- WHAT YOU SHOULD DO:
The expected output is the data itself, duplicated in full.

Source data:
{"compound": "ordered Sn0.8Ge0.2Se2", "space_group": "C2/m, No. 12", "method": "rVV10", "lowest optical phonon at the zone centre (negative if imaginary) [cm⁻¹]": 23.24}
{"compound": "Ra2Si", "space_group": "Fm-3m, No. 225", "method": "HSE12s", "remark": "doubtful: the gap is so narrow that the bands may be crossed or inverted", "calculated band gap [eV]": 0.08}
{"compound": "Zr5Rh4Cu", "space_group": "P4/mmm", "system": "(110) surface, 4.6 Å film", "method": "HSE06", "calculated band gap [eV]": 0.00}
{"compound": "HfMgAs2", "space_group": "R3m, No. 160", "method": "PET-OMAD-S (machine-learned potential)", "shear modulus (Hill average) [GPa]": 17.68, "Young's modulus (Hill average) [GPa]": 49.41, "elastic constant C11 [GPa]": 126.9, "elastic constant C12 [GPa]": 54.89, "elastic constant C13 [GPa]": 60.66, "elastic constant C33 [GPa]": 116.5}
{"compound": "V3C2", "space_group": "R-3c, No. 167", "system": "neutral v_C center, 40 atoms/cell", "method": "rVV10", "density of states within about 0.4 eV of the Fermi level [states/eV per atom]": 0.591}
{"compound": "stannite-type copper zinc tin sulphide", "system": "Fe_Sn center, sublattice concentration 1/4", "method": "HSE06", "calculated widest gap near the Fermi level [eV]": 1.111, "calculated gap between filled and empty levels [eV]": 0.000, "net spin moment of the cell [μB]": 4, "largest spin moment on one atom [μB]": 3.817}
{"compound": "Al5Mn2Sc", "space_group": "I4/mmm, No. 139", "system": "(1 0 0) face, 9.8-Å-thick slab", "method": "PBEsol", "work function [eV]": 4.35}
{"compound": "Pd2PtY3Mg3", "space_group": "P31m, No. 157", "method": "HSE06", "density of states within about 0.4 eV of the Fermi level [states/eV per atom]": 0.588}
{"compound": "ordered Zr3In0.75Ga0.25", "space_group": "P4/mmm, No. 123", "system": "neutral V_Zr center (site 2 of 5), 32 atoms/cell", "method": "HSE06", "density of states within about 0.4 eV of the Fermi level [states/eV per atom]": 0.719}
{"compound": "SnNi2Zr", "space_group": "P63/mmc, No. 194", "system": "(10-10) face, 3.7-Å-thick slab", "expt.": "bulk SnNi2Zr (Heusler, Fm-3m): band gap = 0 eV (a metal, no gap)", "method": "HSE06", "calculated band gap [eV]": 0.00}
{"compound": "Pt2Rh4Sc2B", "space_group": "I4/mmm, No. 139", "system": "(1 0 1) face, 13.8-Å-thick slab", "method": "r2SCAN", "surface energy [J/m²]": 2.20}
{"compound": "Y2Mg6Ca", "space_group": "P-31m, No. 162", "system": "neutral Mg_i center, 54 atoms/cell", "method": "HSE06", "density of states within about 0.4 eV of the Fermi level [states/eV per atom]": 0.666}
{"compound": "ordered Sn0.5Ge0.5", "space_group": "P-4m2, No. 115", "system": "neutral V_Ge center (next to 4 Sn), 32-atom cell, Ge-rich growth conditions", "method": "SevenNet-0 (machine-learned potential)", "formation energy [eV]": 0.42}
{"compound": "MoFe2", "space_group": "P63/mmc, No. 194", "system": "(10-10) face, 12.0-Å-thick slab", "method": "r2SCAN", "remark": "doubtful", "work function [eV]": 4.29}
{"compound": "SnBeSb2", "space_group": "I-42d, No. 122", "system": "(1 1 0) face, 14.9-Å-thick slab", "method": "rev-vdW-DF2", "remark": "doubtful", "work function [eV]": 4.68}
{"compound": "HgGa4As4S", "space_group": "Cm", "system": "neutral Ga vacancy (site 3 of 4), 30-atom cell", "method": "r2SCAN", "calculated widest gap near the Fermi level [eV]": 0.260, "calculated gap between filled and empty levels [eV]": 0.000}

- SOLUTION FOR THIS TASK:
{"compound": "ordered Sn0.8Ge0.2Se2", "space_group": "C2/m, No. 12", "method": "rVV10", "lowest optical phonon at the zone centre (negative if imaginary) [cm⁻¹]": 23.24}
{"compound": "Ra2Si", "space_group": "Fm-3m, No. 225", "method": "HSE12s", "remark": "doubtful: the gap is so narrow that the bands may be crossed or inverted", "calculated band gap [eV]": 0.08}
{"compound": "Zr5Rh4Cu", "space_group": "P4/mmm", "system": "(110) surface, 4.6 Å film", "method": "HSE06", "calculated band gap [eV]": 0.00}
{"compound": "HfMgAs2", "space_group": "R3m, No. 160", "method": "PET-OMAD-S (machine-learned potential)", "shear modulus (Hill average) [GPa]": 17.68, "Young's modulus (Hill average) [GPa]": 49.41, "elastic constant C11 [GPa]": 126.9, "elastic constant C12 [GPa]": 54.89, "elastic constant C13 [GPa]": 60.66, "elastic constant C33 [GPa]": 116.5}
{"compound": "V3C2", "space_group": "R-3c, No. 167", "system": "neutral v_C center, 40 atoms/cell", "method": "rVV10", "density of states within about 0.4 eV of the Fermi level [states/eV per atom]": 0.591}
{"compound": "stannite-type copper zinc tin sulphide", "system": "Fe_Sn center, sublattice concentration 1/4", "method": "HSE06", "calculated widest gap near the Fermi level [eV]": 1.111, "calculated gap between filled and empty levels [eV]": 0.000, "net spin moment of the cell [μB]": 4, "largest spin moment on one atom [μB]": 3.817}
{"compound": "Al5Mn2Sc", "space_group": "I4/mmm, No. 139", "system": "(1 0 0) face, 9.8-Å-thick slab", "method": "PBEsol", "work function [eV]": 4.35}
{"compound": "Pd2PtY3Mg3", "space_group": "P31m, No. 157", "method": "HSE06", "density of states within about 0.4 eV of the Fermi level [states/eV per atom]": 0.588}
{"compound": "ordered Zr3In0.75Ga0.25", "space_group": "P4/mmm, No. 123", "system": "neutral V_Zr center (site 2 of 5), 32 atoms/cell", "method": "HSE06", "density of states within about 0.4 eV of the Fermi level [states/eV per atom]": 0.719}
{"compound": "SnNi2Zr", "space_group": "P63/mmc, No. 194", "system": "(10-10) face, 3.7-Å-thick slab", "expt.": "bulk SnNi2Zr (Heusler, Fm-3m): band gap = 0 eV (a metal, no gap)", "method": "HSE06", "calculated band gap [eV]": 0.00}
{"compound": "Pt2Rh4Sc2B", "space_group": "I4/mmm, No. 139", "system": "(1 0 1) face, 13.8-Å-thick slab", "method": "r2SCAN", "surface energy [J/m²]": 2.20}
{"compound": "Y2Mg6Ca", "space_group": "P-31m, No. 162", "system": "neutral Mg_i center, 54 atoms/cell", "method": "HSE06", "density of states within about 0.4 eV of the Fermi level [states/eV per atom]": 0.666}
{"compound": "ordered Sn0.5Ge0.5", "space_group": "P-4m2, No. 115", "system": "neutral V_Ge center (next to 4 Sn), 32-atom cell, Ge-rich growth conditions", "method": "SevenNet-0 (machine-learned potential)", "formation energy [eV]": 0.42}
{"compound": "MoFe2", "space_group": "P63/mmc, No. 194", "system": "(10-10) face, 12.0-Å-thick slab", "method": "r2SCAN", "remark": "doubtful", "work function [eV]": 4.29}
{"compound": "SnBeSb2", "space_group": "I-42d, No. 122", "system": "(1 1 0) face, 14.9-Å-thick slab", "method": "rev-vdW-DF2", "remark": "doubtful", "work function [eV]": 4.68}
{"compound": "HgGa4As4S", "space_group": "Cm", "system": "neutral Ga vacancy (site 3 of 4), 30-atom cell", "method": "r2SCAN", "calculated widest gap near the Fermi level [eV]": 0.260, "calculated gap between filled and empty levels [eV]": 0.000}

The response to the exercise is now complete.